• [Work request]
From the records below, copy out exactly the lines from the one containing "Ba2MgH2S2 & I4/mmm & ML-HSE06 & 3.32 \\" to the one containing "A: The formation", both included. Add nothing else.

• [Records]
Within ML-r2SCAN, the (Mg_Cu + Cu_Mg) defect complex in tetragonal Mg2Cu5Zn (space group P4/mmm, No. 123) (charge: 0) is found to have a defect formation energy E_form of a closely spaced antisite pair of 0.2 eV.
The (Co_In + In_Co) defect complex in monoclinic La2Y2ZrIn2Co (space group P21, No. 4) (charge: 0) was studied in ML-r2SCAN, where its defect formation energy E_form of a closely spaced antisite pair equals 1.0 eV.
Gd and Bi on each other's sites in BiGdHf2O7 (space group Imma) (charge: 0) was studied in ML-r2SCAN, where its defect formation energy E_form of a closely spaced antisite pair equals -0.1 eV.
Within ML-r2SCAN, the (Ag_Cu + Cu_Ag) defect complex in monoclinic Cu5Ag2 (space group C2/m, No. 12) (charge: 0) is found to have a defect formation energy E_form of a closely spaced antisite pair of -0.1 eV.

Values estimated by a neural network for possibly hypothetical materials (not simulated directly):

With ML-DFT (r2SCAN), we obtain for NaGeTeN in Pca21 a non-SOC r2SCAN band gap of 2.05 eV.
Calculations on PdBi3Mo6 in P-4 with ML-DFT (r2SCAN) yield a resistivity–mean free path product along the best axis of 17.9 ×10⁻¹⁶ Ω m².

Machine-learning estimates for real and hypothetical materials.

Formula & Symmetry & Functional & Estimated E$_{gap}$ [eV] \\
\hline
rhombohedral calcium indium telluride Ca$_{2}$In$_{2}$Te$_{3}$ & R$\bar{3}$m & ML-HSE06 & 0.86 \\
monoclinic Ac$_{3}$Nb$_{8}$O$_{24}$Ta$_{4}$Y & Cm & ML-G0W0 with spin-orbit coupling & 1.66 \\
monoclinic BH$_{7}$C$_{19}$IO$_{5}$F$_{7}$ & C2/c & ML-HSE06 & 3.25 \\
orthorhombic magnesium nickel bismuth oxide Mg$_{3}$NiBi$_{8}$O$_{20}$ & P2$_{1}$2$_{1}$2$_{1}$ & ML-HSE06 & 1.58 \\
triclinic barium scandium beryllium nitride Ba$_{6}$Sc$_{8}$Be$_{9}$N$_{18}$ & P$\bar{1}$ & ML-HSE06 & 2.32 \\
Ba2MgH2S2 & I4/mmm & ML-HSE06 & 3.32 \\
triclinic Br$_{2}$C$_{10}$I$_{7}$NO$_{3}$S & P$\bar{1}$ & ML-HSE06 & 2.45 \\
orthorhombic Ga$_{2}$H$_{9}$C$_{2}$N$_{7}$ & Ibam & ML-HSE06 & 5.09 \\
trigonal MgIrPd2 (P-3m1); ML-r²SCAN; permittivity at 633 nm (ε2) 20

# Estimates from a network trained on simulations for real and hypothetical materials

[ML-r2SCAN+rVV10] VC(110) (rock salt type)/V(110) interface (remark: this method failed a lab check): work of separation = 6.09 J/m²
According to ML-r²SCAN, V2Co2Be3B4 (space group No. 69) has a bulk modulus of 217 GPa.
At the ML-r2SCAN+rVV10 level, PbO (2L) (remark: this method failed a lab check) shows a work of separation of 0.352 J/m².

Q: What does ML-r²SCAN+rVV10 with HSE06 band edges give for Cl incorporated on the O sublattice (Cl_O) in Y2O3(TeO3)2 (P2_1/c) (in the growth limit that most favours this defect) (remark: further charges may be stable)?
A: The formation energy with Fermi level in mid gap is 1.52 eV.

Task: estimate the ML model of the study of a defect (r²SCAN, against HSE06's band edges) result for interstitial Cu in SiO2 (P3121) (remark: further charges may be stable).
Answer: defect's formation energy in mid-gap, under the growth that favours it 2.24 eV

Machine-learning estimates for possibly hypothetical materials (not calculations).

Na₂SbBi₄Au (space group I-4, tetragonal); ML-r2SCAN+rVV10; V/N 31.7 Å³/atom
Mg₃PtHf₄ (space group Pmm2, orthorhombic); ML-DFT (r2SCAN); L* value 79.4
K2Ge2S5·H2O (space group P1); ML-r2SCAN and HSE06; optical refractive index 1.89
Sb₂OS₂(0001) [R3m] covered by trigonal Li₂ZrF₆(10-10); ML-r2SCAN+rVV10 with HSE06 band edges; conduction-band offset (film minus the substrate) 2.76 eV
Ca3Ga2Se6 (space group I-4m2), at 300 K; ML-r2SCAN+rVV10; volumetric heat capacity at constant volume 1.48 MJ/(m³ K)
Fe₈HfRh₃ (space group R3m, rhombohedral); ML-DFT (r2SCAN); total DOS at the Fermi energy 0.65 per eV per atom
non-crystalline Ca-Y-P-O (cation ratio Ca:Y:P = 52:38:10); ML-r2SCAN with HSE06's shift (remark: a learned potential made the glass; this method failed a lab check); refractive index at 633 nm 1.862
In₃Cu₂Fe (space group Pmma, orthorhombic); ML-DFT (r2SCAN); Young's modulus (Y) 108 GPa
Fe₉Ga₁₂Ge₆C₂ (space group R3m, rhombohedral); ML-DFT (r2SCAN); magnetic moment per atom 0.001 Bohr magnetons per atom
Rh₂KSe₄ (space group P2/m, monoclinic); ML-hybrid DFT (HSE06); estimated direct gap E_g,dir with spin-orbit coupling included 1.28 eV
V₅Ge₃B (space group P6₃/mcm, hexagonal); ML-DFT (r2SCAN); vibrational free energy F_vib at T = 200 K 37.9 meV per atom
In₆Ga₂Ag (space group C2/c, monoclinic); ML-DFT (r2SCAN); L* value 93.8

Estimates, from a fitted model

Columns: ML-estimated elastic constant C11 [GPa]; ML-estimated melting point [K]
FeCoRh: 226, 1600
Cd2I7Rb3: 21.8, 640
Be0.9P0.1: 285, 1800
ZnPb: 60, 530
AgO2: 140, 880
Al0.8Fe0.948Co5.372W0.88: 283, 1500
YTe12: 54, 790
Ni2Ge: 233, 1300
GdLiF4: 108, 1200
Ni54Al23Si23: 253, 1400
F2: 6.3, 78
Fe0.2Co0.8: 229, 1700
hexagonal SiSe (No. 187): 108, 1100
hexagonal Fe2(SO3)3 (No. 176): 76, 830
Ta0.7W0.3: 329, 3000
Hf5O3: 345, 2700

Neural-network predictions for real and hypothetical materials

ML-DFT-r2SCAN gives CsK2AuO2 in #62 a highest longitudinal phonon frequency at gamma of 608 cm-1.
ML-r2SCAN+rVV10 gives AuInGa4Te8 in #111 a highest longitudinal phonon frequency at gamma of 229 cm-1.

Ti12Mo4N15 [P4/mmm], (100) surface / ML-r2SCAN / work function 3.20 eV
O-terminated diamond(001) with a VZn3 overlayer / ML-r2SCAN / interface energy -2.70 J/m²
ZnSe(001) with a ScCo overlayer / ML-r2SCAN with HSE06 band edges (remark: this method failed a lab check) / electron barrier 0.67 eV
Al0.3125Ga0.6875As0.375Sb0.625/InGaAs (In fraction 0.625) on InAs0.8125P0.1875(001) / ML-HSE06 + SOC (remark: this method failed a lab check) / electron barrier from the first layer into the second -0.81 eV
NbTiSi4 [No. 22], (011) face / ML-r2SCAN / surface energy 1.98 J/m²
GdSc2H2 [No. 139] / ML-r2SCAN / bulk modulus 66 GPa
Cu [No. 225], scandium dissolved at low concentration / ML-r2SCAN / heat of solution from its element 0.03 eV
ReZnSr2O6 [No. 14] / ML-HSE06 / estimated band gap 1.21 eV
BaAgCuGeSn4 [No. 82] / ML-r2SCAN+rVV10 / shear modulus 22.2 GPa
amorphous Si0.49Zn0.4Nb0.11O0.81N0.563 / ML-r2SCAN with HSE06's shift (remark: a learned potential made the glass; this method failed a lab check) / estimated Tauc gap 3.55 eV
AgNiCo3Ga11 [No. 160] / ML-r2SCAN / formation energy -0.14 eV per atom
InScLa2S6 [No. 14], (10-1) face, from the bulk band edges / ML-HSE06 / ionization energy 6.39 eV
RbBH4 [No. 137], Rb-site Sr / ML-r2SCAN with HSE06 band edges (remark: further charges may be stable) / transition level above valence band (+1/0) 6.33 eV
HgCrIrO6 [C2] / ML-TASK / estimated band gap 0.19 eV
amorphous As37Sb12Se51 (at.%) / ML-r2SCAN+D3 (remark: a learned potential made the glass) / formation energy -0.04 eV/atom
amorphous (Lu2O3)0.418(PbO)0.582 / ML-r2SCAN+rVV10 (remark: a learned potential made the glass) / Young's modulus 61 GPa
MoV on amorphous ZrO2 / ML-r2SCAN (remark: a learned potential made the glass) / unrelaxed work of separation 3.23 J/m²
Bi4O4Se3 [No. 38] / ML-r2SCAN / static dielectric constant 92
Y(SeO3)F [P-1] / ML-HSE06 / electronic permittivity 2.82
Gd9Sc3H12Rh4O32 [No. 166] / ML-r2SCAN / hole mass 6.1 m_e
a-Al2O3–W3Ga interface / ML-r2SCAN (remark: a learned potential made the glass) / unrelaxed work of separation 1.19 J/m²
Ga2Y2Te [No. 166], (10-11) face / ML-r2SCAN+rVV10 / work function 3.46 eV
Gd6CoTe2 [P-62m] / ML-r2SCAN / bulk modulus 55 GPa
amorphous Si61Ca20Ga19 oxide / ML-r2SCAN with HSE06's shift (remark: a learned potential made the glass; this method failed a lab check) / estimated Tauc gap 5.63 eV
VZrN2 [No. 123], v_N migration, path: the easiest / ML-r2SCAN on a learned potential's paths / migration barrier 2.26 eV
Ba(OCN)2 [C2/c] / ML-r2SCAN / static dielectric constant 7.8
amorphous Cu75Ni11Ta10Zn4 (at.%) / ML-r2SCAN (remark: a learned potential made the glass; the modulus is about 15% above a fully relaxed glass's) / Young's modulus 101 GPa
Sb2O3(100) covered by Rh(111) / ML-r2SCAN+rVV10 with HSE06 band edges / electron barrier 1.46 eV
Pt3K2Ge4 [No. 139], (001) face / ML-r2SCAN+rVV10 / surface energy 0.30 J/m²
Tl3SbTe3 [No. 7], at 300 K / ML-r2SCAN+rVV10 / isotopically pure lattice thermal conductivity 0.311 W/(m K)
amorphous Hf64P36 oxide / ML-r2SCAN with HSE06's shift (remark: a learned potential made the glass; this method failed a lab check) / estimated Tauc gap 5.97 eV
Ba4Ca6Zn2As6O3 [I4/mmm] / ML-HSE06 / estimated band gap 1.10 eV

• [Result]
Ba2MgH2S2 & I4/mmm & ML-HSE06 & 3.32 \\
triclinic Br$_{2}$C$_{10}$I$_{7}$NO$_{3}$S & P$\bar{1}$ & ML-HSE06 & 2.45 \\
orthorhombic Ga$_{2}$H$_{9}$C$_{2}$N$_{7}$ & Ibam & ML-HSE06 & 5.09 \\
trigonal MgIrPd2 (P-3m1); ML-r²SCAN; permittivity at 633 nm (ε2) 20

# Estimates from a network trained on simulations for real and hypothetical materials

[ML-r2SCAN+rVV10] VC(110) (rock salt type)/V(110) interface (remark: this method failed a lab check): work of separation = 6.09 J/m²
According to ML-r²SCAN, V2Co2Be3B4 (space group No. 69) has a bulk modulus of 217 GPa.
At the ML-r2SCAN+rVV10 level, PbO (2L) (remark: this method failed a lab check) shows a work of separation of 0.352 J/m².

Q: What does ML-r²SCAN+rVV10 with HSE06 band edges give for Cl incorporated on the O sublattice (Cl_O) in Y2O3(TeO3)2 (P2_1/c) (in the growth limit that most favours this defect) (remark: further charges may be stable)?
A: The formation energy with Fermi level in mid gap is 1.52 eV.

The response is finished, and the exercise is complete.